_EXERCISE DIRECTIONS_: For the data below, give the number of lines in which "thermal" occurs. Include nothing besides that number.

_EXERCISE DATA_:

□ □ □ □

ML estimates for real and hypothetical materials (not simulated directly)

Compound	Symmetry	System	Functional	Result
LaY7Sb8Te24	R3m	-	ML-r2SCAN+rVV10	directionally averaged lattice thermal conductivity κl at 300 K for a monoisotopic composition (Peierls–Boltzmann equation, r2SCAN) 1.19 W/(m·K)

□ □ □ □

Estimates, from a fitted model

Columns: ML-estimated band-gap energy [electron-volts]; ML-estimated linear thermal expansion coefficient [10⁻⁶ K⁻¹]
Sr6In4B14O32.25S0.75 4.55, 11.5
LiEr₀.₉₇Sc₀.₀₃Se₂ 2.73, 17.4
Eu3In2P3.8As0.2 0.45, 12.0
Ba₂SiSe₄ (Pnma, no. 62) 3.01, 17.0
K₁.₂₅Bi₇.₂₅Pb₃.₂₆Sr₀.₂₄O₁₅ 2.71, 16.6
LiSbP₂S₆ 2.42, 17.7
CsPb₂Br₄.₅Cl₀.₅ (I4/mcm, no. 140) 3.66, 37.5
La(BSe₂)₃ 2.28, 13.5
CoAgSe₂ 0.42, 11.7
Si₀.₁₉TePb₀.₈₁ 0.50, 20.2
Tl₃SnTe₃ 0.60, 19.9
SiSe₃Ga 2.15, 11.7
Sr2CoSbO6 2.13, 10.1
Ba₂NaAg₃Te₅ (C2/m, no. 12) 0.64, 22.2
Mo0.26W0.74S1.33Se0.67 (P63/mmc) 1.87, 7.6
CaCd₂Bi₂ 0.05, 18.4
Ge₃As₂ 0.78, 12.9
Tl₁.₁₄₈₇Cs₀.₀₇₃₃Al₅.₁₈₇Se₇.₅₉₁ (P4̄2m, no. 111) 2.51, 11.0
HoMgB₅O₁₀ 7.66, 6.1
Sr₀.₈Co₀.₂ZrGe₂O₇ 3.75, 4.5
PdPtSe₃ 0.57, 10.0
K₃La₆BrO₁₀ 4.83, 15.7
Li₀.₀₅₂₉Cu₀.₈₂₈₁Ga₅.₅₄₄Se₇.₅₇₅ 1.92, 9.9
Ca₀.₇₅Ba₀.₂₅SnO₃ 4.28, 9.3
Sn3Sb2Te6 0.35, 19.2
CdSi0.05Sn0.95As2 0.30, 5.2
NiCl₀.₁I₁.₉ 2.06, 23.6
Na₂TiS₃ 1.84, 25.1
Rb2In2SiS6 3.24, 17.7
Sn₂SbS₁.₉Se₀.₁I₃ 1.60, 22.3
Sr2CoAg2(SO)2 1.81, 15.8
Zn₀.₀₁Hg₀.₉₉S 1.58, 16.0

□ □ □ □

_RESULT_: 2